Exercise brief: An exact reproduction of the lines from the one with "Co 8.582 3.527 8.101" to the end of the data below is required. No other lines may be included.

┄┄┄┄┄┄┄┄┄┄┄┄┄┄┄┄┄┄┄┄

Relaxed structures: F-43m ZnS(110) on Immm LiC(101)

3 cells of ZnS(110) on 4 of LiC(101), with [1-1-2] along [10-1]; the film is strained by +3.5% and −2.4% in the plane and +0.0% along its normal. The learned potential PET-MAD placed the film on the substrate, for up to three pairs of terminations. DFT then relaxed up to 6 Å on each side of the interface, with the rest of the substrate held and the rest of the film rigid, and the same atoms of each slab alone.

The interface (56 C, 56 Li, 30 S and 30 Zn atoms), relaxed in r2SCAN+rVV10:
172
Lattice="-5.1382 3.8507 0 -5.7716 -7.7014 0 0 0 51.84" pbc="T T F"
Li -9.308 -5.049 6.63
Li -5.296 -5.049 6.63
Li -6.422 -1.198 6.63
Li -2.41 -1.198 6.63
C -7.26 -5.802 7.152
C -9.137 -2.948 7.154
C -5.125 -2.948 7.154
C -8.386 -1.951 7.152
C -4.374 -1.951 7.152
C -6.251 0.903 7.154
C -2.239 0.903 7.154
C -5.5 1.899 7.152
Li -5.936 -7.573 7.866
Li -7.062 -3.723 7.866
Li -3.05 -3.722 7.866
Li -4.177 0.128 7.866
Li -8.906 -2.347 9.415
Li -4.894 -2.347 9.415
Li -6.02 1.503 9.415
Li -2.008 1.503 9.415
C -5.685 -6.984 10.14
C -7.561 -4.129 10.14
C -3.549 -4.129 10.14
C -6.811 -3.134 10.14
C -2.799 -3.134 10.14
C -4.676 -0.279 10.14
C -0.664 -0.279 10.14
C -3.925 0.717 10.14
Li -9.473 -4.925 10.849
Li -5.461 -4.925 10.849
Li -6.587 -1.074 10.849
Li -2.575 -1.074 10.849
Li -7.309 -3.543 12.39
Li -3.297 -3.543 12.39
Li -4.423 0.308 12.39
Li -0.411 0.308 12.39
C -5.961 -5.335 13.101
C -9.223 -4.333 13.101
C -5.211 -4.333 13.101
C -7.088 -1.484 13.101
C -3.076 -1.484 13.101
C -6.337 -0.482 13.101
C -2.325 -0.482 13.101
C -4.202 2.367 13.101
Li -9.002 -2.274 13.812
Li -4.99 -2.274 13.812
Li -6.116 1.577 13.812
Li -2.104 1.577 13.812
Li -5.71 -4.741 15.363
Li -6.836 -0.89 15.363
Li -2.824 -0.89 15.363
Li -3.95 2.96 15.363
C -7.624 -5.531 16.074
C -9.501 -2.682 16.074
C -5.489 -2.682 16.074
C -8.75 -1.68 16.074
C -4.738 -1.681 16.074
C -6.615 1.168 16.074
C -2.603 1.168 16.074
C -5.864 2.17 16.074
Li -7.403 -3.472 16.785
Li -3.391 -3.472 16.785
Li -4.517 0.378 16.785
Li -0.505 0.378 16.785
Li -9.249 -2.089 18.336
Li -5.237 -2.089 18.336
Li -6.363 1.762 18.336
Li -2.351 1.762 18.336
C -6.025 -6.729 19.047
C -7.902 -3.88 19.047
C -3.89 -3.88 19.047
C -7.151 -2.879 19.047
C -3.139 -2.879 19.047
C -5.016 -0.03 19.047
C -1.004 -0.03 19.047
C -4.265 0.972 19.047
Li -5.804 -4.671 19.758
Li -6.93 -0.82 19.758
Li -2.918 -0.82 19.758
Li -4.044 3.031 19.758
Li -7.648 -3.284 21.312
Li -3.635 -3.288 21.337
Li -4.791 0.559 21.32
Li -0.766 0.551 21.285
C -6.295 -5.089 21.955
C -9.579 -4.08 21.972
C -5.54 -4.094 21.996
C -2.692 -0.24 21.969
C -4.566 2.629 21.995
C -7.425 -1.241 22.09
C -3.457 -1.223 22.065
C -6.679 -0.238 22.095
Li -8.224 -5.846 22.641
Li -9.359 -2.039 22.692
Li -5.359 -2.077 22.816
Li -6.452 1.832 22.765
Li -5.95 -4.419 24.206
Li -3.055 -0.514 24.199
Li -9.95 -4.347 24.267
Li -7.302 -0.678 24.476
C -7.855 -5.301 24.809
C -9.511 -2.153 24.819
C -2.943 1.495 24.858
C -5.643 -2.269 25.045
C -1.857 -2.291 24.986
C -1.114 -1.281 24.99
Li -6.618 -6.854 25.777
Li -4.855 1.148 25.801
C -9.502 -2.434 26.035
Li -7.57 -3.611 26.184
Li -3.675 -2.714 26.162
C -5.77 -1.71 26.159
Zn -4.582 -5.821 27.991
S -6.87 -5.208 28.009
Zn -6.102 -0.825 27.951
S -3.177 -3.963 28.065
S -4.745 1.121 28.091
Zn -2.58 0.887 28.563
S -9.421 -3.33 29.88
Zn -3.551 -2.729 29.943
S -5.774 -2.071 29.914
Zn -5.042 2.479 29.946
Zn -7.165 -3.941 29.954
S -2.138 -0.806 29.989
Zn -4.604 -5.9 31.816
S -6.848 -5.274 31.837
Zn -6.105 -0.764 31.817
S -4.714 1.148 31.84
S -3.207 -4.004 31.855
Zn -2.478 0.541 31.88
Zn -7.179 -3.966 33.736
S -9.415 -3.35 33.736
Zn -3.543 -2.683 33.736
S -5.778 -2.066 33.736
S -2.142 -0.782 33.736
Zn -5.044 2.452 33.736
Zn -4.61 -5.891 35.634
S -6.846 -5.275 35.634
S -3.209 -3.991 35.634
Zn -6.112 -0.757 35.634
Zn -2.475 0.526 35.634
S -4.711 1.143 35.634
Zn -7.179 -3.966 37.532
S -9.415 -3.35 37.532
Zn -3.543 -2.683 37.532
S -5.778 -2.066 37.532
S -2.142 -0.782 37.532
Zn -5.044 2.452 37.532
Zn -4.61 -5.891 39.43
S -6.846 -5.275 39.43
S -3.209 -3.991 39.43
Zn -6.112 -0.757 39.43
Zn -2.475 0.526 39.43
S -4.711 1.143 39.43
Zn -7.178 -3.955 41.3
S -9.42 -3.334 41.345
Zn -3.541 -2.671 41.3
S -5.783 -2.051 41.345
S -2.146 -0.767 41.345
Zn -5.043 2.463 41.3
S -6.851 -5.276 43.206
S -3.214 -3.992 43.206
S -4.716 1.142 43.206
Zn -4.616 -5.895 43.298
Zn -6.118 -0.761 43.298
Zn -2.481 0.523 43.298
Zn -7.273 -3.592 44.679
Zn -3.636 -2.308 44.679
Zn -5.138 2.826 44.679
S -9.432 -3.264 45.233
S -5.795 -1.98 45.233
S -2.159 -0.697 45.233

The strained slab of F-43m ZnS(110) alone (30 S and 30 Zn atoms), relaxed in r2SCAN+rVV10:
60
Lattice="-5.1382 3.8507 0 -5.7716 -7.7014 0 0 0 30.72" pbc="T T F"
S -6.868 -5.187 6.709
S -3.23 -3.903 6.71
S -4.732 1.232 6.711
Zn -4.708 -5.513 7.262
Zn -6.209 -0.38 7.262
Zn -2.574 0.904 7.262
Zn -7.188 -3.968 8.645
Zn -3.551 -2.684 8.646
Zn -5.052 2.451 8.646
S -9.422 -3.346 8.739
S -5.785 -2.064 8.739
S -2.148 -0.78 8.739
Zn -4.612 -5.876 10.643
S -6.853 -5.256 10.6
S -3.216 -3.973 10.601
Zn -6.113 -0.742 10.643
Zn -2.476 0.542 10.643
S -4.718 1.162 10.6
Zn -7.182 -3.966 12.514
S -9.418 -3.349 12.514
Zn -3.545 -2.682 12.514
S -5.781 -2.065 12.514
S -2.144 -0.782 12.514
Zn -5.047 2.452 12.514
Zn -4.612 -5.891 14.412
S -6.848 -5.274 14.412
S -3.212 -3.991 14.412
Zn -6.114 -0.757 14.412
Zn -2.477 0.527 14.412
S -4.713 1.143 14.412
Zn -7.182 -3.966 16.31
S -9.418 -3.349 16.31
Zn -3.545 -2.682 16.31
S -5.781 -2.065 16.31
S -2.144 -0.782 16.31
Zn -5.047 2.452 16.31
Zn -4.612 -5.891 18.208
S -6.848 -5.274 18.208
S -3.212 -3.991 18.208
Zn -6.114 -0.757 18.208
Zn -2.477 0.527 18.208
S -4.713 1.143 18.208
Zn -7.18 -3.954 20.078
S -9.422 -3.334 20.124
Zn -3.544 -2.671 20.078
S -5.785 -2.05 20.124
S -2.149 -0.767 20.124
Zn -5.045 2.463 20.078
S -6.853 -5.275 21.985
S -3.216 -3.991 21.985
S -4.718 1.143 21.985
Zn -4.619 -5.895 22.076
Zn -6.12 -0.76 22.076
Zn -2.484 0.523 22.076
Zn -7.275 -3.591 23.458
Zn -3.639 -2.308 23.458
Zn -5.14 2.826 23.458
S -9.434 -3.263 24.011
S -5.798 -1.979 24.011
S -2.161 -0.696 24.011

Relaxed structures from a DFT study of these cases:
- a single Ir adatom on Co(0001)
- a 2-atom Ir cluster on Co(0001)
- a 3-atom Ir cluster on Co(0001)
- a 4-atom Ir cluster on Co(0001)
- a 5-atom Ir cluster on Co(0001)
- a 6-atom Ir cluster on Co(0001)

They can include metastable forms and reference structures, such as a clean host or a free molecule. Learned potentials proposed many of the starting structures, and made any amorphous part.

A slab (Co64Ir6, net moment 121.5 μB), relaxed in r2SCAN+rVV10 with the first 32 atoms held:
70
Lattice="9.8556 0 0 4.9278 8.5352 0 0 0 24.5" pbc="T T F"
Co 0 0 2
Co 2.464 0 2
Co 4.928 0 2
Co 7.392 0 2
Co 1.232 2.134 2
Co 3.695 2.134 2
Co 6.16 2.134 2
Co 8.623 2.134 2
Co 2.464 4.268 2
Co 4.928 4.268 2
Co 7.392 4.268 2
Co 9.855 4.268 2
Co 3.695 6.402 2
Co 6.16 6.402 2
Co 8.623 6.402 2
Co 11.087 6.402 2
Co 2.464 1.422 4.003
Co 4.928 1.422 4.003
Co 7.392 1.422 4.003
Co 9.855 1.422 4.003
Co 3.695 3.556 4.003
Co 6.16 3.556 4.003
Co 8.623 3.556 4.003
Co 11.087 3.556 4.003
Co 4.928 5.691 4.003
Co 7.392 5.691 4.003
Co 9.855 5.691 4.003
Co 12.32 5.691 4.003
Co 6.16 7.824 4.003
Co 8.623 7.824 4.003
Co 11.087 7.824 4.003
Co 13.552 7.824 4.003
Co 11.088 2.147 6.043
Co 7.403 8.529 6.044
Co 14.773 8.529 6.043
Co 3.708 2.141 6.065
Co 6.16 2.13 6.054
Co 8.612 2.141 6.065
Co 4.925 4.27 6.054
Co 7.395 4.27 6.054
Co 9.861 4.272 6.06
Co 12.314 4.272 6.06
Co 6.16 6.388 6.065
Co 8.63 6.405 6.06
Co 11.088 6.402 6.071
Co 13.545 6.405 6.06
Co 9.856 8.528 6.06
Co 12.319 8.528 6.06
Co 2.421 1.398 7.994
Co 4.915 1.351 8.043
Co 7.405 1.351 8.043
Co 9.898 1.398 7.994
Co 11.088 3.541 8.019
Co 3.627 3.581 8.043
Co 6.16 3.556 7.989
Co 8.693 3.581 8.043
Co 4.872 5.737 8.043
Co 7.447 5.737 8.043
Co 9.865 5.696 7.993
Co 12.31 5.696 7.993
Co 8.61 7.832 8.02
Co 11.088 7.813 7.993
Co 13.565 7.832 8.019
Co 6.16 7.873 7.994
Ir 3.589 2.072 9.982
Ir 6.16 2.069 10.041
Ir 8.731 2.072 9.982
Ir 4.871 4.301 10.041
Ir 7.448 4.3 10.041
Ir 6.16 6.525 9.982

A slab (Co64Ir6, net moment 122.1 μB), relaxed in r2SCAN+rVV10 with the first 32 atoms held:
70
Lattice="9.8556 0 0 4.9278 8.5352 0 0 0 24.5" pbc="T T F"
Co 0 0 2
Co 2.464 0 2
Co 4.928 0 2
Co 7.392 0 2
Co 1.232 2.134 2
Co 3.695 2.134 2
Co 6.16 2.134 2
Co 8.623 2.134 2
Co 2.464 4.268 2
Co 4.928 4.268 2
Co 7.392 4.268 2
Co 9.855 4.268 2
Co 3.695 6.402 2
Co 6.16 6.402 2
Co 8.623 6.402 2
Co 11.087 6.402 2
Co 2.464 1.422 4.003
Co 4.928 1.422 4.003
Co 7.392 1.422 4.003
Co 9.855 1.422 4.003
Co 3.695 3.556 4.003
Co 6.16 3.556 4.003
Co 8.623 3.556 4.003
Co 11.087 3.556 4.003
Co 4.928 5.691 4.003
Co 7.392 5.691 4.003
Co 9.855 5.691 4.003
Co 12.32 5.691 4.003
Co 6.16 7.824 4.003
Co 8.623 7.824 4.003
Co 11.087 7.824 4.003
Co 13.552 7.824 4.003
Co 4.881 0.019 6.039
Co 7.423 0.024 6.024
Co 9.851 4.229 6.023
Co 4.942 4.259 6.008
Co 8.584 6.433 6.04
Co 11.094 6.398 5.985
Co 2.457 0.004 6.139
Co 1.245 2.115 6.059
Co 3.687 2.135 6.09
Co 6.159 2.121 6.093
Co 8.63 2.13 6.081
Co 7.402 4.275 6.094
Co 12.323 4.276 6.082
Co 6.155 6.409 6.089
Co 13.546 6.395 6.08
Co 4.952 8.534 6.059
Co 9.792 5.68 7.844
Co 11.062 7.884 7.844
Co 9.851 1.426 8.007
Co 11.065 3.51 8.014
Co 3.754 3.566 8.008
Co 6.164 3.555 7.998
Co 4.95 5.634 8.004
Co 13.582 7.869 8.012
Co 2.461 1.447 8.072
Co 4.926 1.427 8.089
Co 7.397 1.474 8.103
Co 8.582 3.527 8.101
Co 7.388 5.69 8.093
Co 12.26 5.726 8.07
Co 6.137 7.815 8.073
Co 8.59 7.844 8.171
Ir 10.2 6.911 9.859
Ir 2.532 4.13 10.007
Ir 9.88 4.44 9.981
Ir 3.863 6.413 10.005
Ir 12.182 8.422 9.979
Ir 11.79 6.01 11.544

┄┄┄┄┄┄┄┄┄┄┄┄┄┄┄┄┄┄┄┄

Written reply:
Co 8.582 3.527 8.101
Co 7.388 5.69 8.093
Co 12.26 5.726 8.07
Co 6.137 7.815 8.073
Co 8.59 7.844 8.171
Ir 10.2 6.911 9.859
Ir 2.532 4.13 10.007
Ir 9.88 4.44 9.981
Ir 3.863 6.413 10.005
Ir 12.182 8.422 9.979
Ir 11.79 6.01 11.544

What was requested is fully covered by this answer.